> [Task objective] Return only the stretch of the material below that begins with the line containing "Task: estimate the ML-r2SCAN result for V₃ScO₉" and ends with the line containing "amorphous P67Si21B12 oxide", exactly; both of those lines belong to it.

> [Information provided]
========

# Estimates from a network trained on simulations for real and hypothetical materials (not calculations)

Q: What does ML-r2SCAN+rVV10 and r2SCAN give for BeLi₂Cl₄ (I-4, #82)?
A: The strongest infrared line's intensity is 770 km/mol.

Task: estimate the ML-r2SCAN+rVV10 and r2SCAN result for V₂BaO₂F₈ (P-1, #2).
Answer: strongest infrared line's intensity 1086 km/mol

Task: estimate the ML-r2SCAN+U and HSE06 result for MnErO₄ (I4₁22, #98).
Answer: strongest infrared line's intensity 1928 km/mol

Task: estimate the ML-r2SCAN result for Cs2ZnCdF6 (P-1).
Answer: strongest infrared line's intensity 408 km/mol

Q: What does ML-r2SCAN give for HfCa₆O₈ (P1, #1)?
A: The strongest infrared line's intensity is 1934 km/mol.

Task: estimate the ML-r2SCAN+U and HSE06 result for MnSc₂O₁₀Sr₂ (P2₁/c, #14).
Answer: strongest infrared line's intensity 1798 km/mol

Q: What does ML-r2SCAN give for In₃AlP₈ (Pmma, #51)?
A: The strongest infrared line's intensity is 459 km/mol.

Q: What does ML-r2SCAN+rVV10 and HSE06 give for MnMgTeSe (R3m, #160)?
A: The strongest infrared line's intensity is 356 km/mol.

Q: What does ML-r2SCAN give for CaZn2SiGe3O11 (P-1)?
A: The strongest infrared line's intensity is 1347 km/mol.

Task: estimate the ML-r2SCAN+U and HSE06 result for MoAlCu₂O₄ (P-3m1, #164).
Answer: strongest infrared line's intensity 2128 km/mol

Q: What does ML-r2SCAN give for TaYO₄ (P-1, #2)?
A: The strongest infrared line's intensity is 892 km/mol.

Task: estimate the ML-r2SCAN result for V₃ScO₉ (C2/c, #15).
Answer: strongest infrared line's intensity 4709 km/mol

Q: What does ML-r2SCAN give for Li₃ScB₂S₆ (P2₁/c, #14)?
A: The strongest infrared line's intensity is 1331 km/mol.

Task: estimate the ML-r2SCAN+U and HSE06 result for CoBaGe₂O₆ (C2/c, #15).
Answer: strongest infrared line's intensity 967 km/mol

Q: What does ML-r2SCAN give for BaSnB₂O₆ (R-3, #148)?
A: The strongest infrared line's intensity is 5403 km/mol.

Q: What does ML-r2SCAN+U and HSE06 give for ZrFe₃Bi₃BaO₁₂ (R3, #146)?
A: The strongest infrared line's intensity is 4513 km/mol.

Task: estimate the ML-r2SCAN+U and PBEsol+U result for SrO2 (P4/ncc).
Answer: strongest infrared line's intensity 331 km/mol

Task: estimate the ML-r2SCAN+rVV10 and r2SCAN result for PtGeSeS₂ (C2/m, #12).
Answer: strongest infrared line's intensity 235 km/mol

Task: estimate the ML-r2SCAN+rVV10 and r2SCAN result for SnGa₄Sb₂Te (I-42m, #121).
Answer: strongest infrared line's intensity 271 km/mol

Q: What does ML-r2SCAN give for SrTeO₄ (P2₁/c, #14)?
A: The strongest infrared line's intensity is 447 km/mol.

Task: estimate the ML-r2SCAN result for ZnCN₂ (I-42d, #122).
Answer: strongest infrared line's intensity 3042 km/mol

Task: estimate the ML-r2SCAN result for Bi₂Sn₆GdClO₁₂ (Pnma, #62).
Answer: strongest infrared line's intensity 3036 km/mol

Task: estimate the ML-r2SCAN result for K2Zn3O4 (C2/c).
Answer: strongest infrared line's intensity 743 km/mol

Q: What does ML-r2SCAN+U and HSE06 give for Ce₂O₂Te (I4/mmm, #139)?
A: The strongest infrared line's intensity is 3558 km/mol.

crystal & functional & remark & static relative permittivity \\
\hline
a-Zn-Sn-Ga-O (cation ratio Zn:Sn:Ga = 41:40:19) & ML-r²SCAN & a learned potential made the glass & 14.1 \\
a-Hf29.1Lu8.2O47N15.7 & ML-r²SCAN & a learned potential made the glass & 21.1 \\
a-Hf32Al3.6O54.8N9.7 & ML-r²SCAN & a learned potential made the glass & 20.1 \\
amorphous Zr78Ge22 oxide & ML-r²SCAN & a learned potential made the glass & 19.5 \\
amorphous P67Si21B12 oxide & ML-r²SCAN & a learned potential made the glass & 4.61 \\
a-Ta-Zr-O (cation ratio Ta:Zr = 59:41) & ML-r²SCAN & a learned potential made the glass & 20.6 \\
a-Hf-Si-La-O (cation ratio Hf:Si:La = 47:36:17) & ML-r²SCAN & a learned potential made the glass & 13.3 \\
a-Sn-Zn-Mg-In-O (cation ratio Sn:Zn:Mg:In = 35:24:24:17) & ML-r²SCAN & a learned potential made the glass & 14.0 \\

Formula & Space group & Method & Elastic tensor component C66 [GPa] \\
\hline
Ba5Co4 & C2/m & ML-r2SCAN meta-GGA & 6.3 \\
Sc2S3 & Pnma & ML-r2SCAN+rVV10 & 46.4 \\
monoclinic Y12HfIn3 & C2/m, #12 & ML-r2SCAN meta-GGA & 37.2 \\
monoclinic BaCoS2 & P21/m, #11 & ML-r2SCAN+U and PBEsol+U & 26.7 \\
orthorhombic Sc3MoC4 & Immm, #71 & ML-r2SCAN meta-GGA & 150.7 \\
monoclinic Mg2Ag4Al3 & C2/m, #12 & ML-r2SCAN meta-GGA & 42.7 \\
tetragonal Y2Ru3Rh & P4mm, #99 & ML-r2SCAN meta-GGA & 51.1 \\
monoclinic Sr3GeRh2 & C2/m, #12 & ML-r2SCAN+rVV10 & 16.1 \\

# Learned estimates of DFT results (not calculations)

KAg2Au3 (space group P6/mmm), (10-10) surface by ML-r²SCAN => surface energy 0.71 J/m^2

Formula  Space group  Functional  Static dielectric constant
hexagonal CrBeDy3O7  P6_3, No. 173  ML-r2SCAN and HSE06  15
monoclinic FeTaO4 (iron(III) tantalate)  C2/m, No. 12  ML-r2SCAN+U, with HSE06's ε∞  17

A fitted model's guesses for materials that may not exist (not simulated directly).

With ML-DFT (r2SCAN), we obtain for a (011)-oriented surface of Gd3VO7 [Cmcm, no. 63] (from the bulk band edges) an ionization potential of 6.2 eV.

{"compound": "stack with W oxide between amorphous SiO2 and amorphous HfO2", "method": "ML-r2SCAN", "remark": "a learned potential made the glass; this method failed a lab check; the HfO2 is largely crystalline", "threshold voltage shift [V]": -0.222}
{"compound": "orthorhombic Ti3Sn12TeO32", "space_group": "#69", "system": "(111) surface plane", "method": "ML-r2SCAN", "ionization potential (IP) [eV]": 6.43}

Estimates, from a fitted model

Columns: ML-estimated volume per atom [Å^3]; ML-estimated compression modulus [gigapascals]; ML-estimated thermal conductivity [W m⁻¹ K⁻¹]; ML-estimated Debye temperature [K]
PbMo₀.₄W₀.₆O₄ = 14.91 65 1.40 230
As₆Eu₅Si₂ = 26.4 50.0 1.74 231
Ni(HS)2 = 13.14 29.8 5.01 311
TlHg3P2Cl3 (Pbcm) = 25.3 30.5 0.65 137
gadolinium orthosilicate = 13.29 116 2.73 408
Os₀.₈Ta₀.₂O₄ = 15.80 21.0 2.57 200
NaCu3Fe4O12 (Im-3) = 9.53 192 6.3 584
ORu = 10.70 251 36.8 446
H₂O₂Pd = 9.07 60 7.3 334
InMn₂Pr = 21.3 62 3.43 248
AlHg₅O₆ (C2/c, monoclinic) = 15.24 75 1.76 185
NbSe₀.₅S₁.₅ = 20.0 50 7.1 260
Rb2Li2TiS4 (P42/mcm) = 25.4 21.8 1.29 235
C₇H₅Cl₅OPt = 15.47 9.8 1.99 175
EuSn6N9 = 13.32 168 13.2 455
O₈P₂W = 13.05 46.3 4.74 404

According to ML-r2SCAN+rVV10, amorphous As67Ag15K12Al6 oxide (remark: a learned potential made the glass) has a mass per unit volume of 4.42 g/cm³.
At the ML-r2SCAN+rVV10 level, Ga–P–Se glass (12 at.% Ga, 21 at.% P and 67 at.% Se) (remark: a learned potential made the glass) shows a mass per unit volume of 4.04 g/cm³.
According to ML-r2SCAN+rVV10, BSiTiOx glass (B:Si:Ti = 53:36:11) (remark: a learned potential made the glass) has a mass per unit volume of 2.17 g/cm³.
At the ML-r2SCAN+rVV10 level, silicon hafnium zirconium oxide glass (Hf/(Si+Hf+Zr) = 0.36, Zr/(Si+Hf+Zr) = 0.25) (remark: a learned potential made the glass) shows a mass per unit volume of 5.50 g/cm³.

========

> [Task answer]
Task: estimate the ML-r2SCAN result for V₃ScO₉ (C2/c, #15).
Answer: strongest infrared line's intensity 4709 km/mol

Q: What does ML-r2SCAN give for Li₃ScB₂S₆ (P2₁/c, #14)?
A: The strongest infrared line's intensity is 1331 km/mol.

Task: estimate the ML-r2SCAN+U and HSE06 result for CoBaGe₂O₆ (C2/c, #15).
Answer: strongest infrared line's intensity 967 km/mol

Q: What does ML-r2SCAN give for BaSnB₂O₆ (R-3, #148)?
A: The strongest infrared line's intensity is 5403 km/mol.

Q: What does ML-r2SCAN+U and HSE06 give for ZrFe₃Bi₃BaO₁₂ (R3, #146)?
A: The strongest infrared line's intensity is 4513 km/mol.

Task: estimate the ML-r2SCAN+U and PBEsol+U result for SrO2 (P4/ncc).
Answer: strongest infrared line's intensity 331 km/mol

Task: estimate the ML-r2SCAN+rVV10 and r2SCAN result for PtGeSeS₂ (C2/m, #12).
Answer: strongest infrared line's intensity 235 km/mol

Task: estimate the ML-r2SCAN+rVV10 and r2SCAN result for SnGa₄Sb₂Te (I-42m, #121).
Answer: strongest infrared line's intensity 271 km/mol

Q: What does ML-r2SCAN give for SrTeO₄ (P2₁/c, #14)?
A: The strongest infrared line's intensity is 447 km/mol.

Task: estimate the ML-r2SCAN result for ZnCN₂ (I-42d, #122).
Answer: strongest infrared line's intensity 3042 km/mol

Task: estimate the ML-r2SCAN result for Bi₂Sn₆GdClO₁₂ (Pnma, #62).
Answer: strongest infrared line's intensity 3036 km/mol

Task: estimate the ML-r2SCAN result for K2Zn3O4 (C2/c).
Answer: strongest infrared line's intensity 743 km/mol

Q: What does ML-r2SCAN+U and HSE06 give for Ce₂O₂Te (I4/mmm, #139)?
A: The strongest infrared line's intensity is 3558 km/mol.

crystal & functional & remark & static relative permittivity \\
\hline
a-Zn-Sn-Ga-O (cation ratio Zn:Sn:Ga = 41:40:19) & ML-r²SCAN & a learned potential made the glass & 14.1 \\
a-Hf29.1Lu8.2O47N15.7 & ML-r²SCAN & a learned potential made the glass & 21.1 \\
a-Hf32Al3.6O54.8N9.7 & ML-r²SCAN & a learned potential made the glass & 20.1 \\
amorphous Zr78Ge22 oxide & ML-r²SCAN & a learned potential made the glass & 19.5 \\
amorphous P67Si21B12 oxide & ML-r²SCAN & a learned potential made the glass & 4.61 \\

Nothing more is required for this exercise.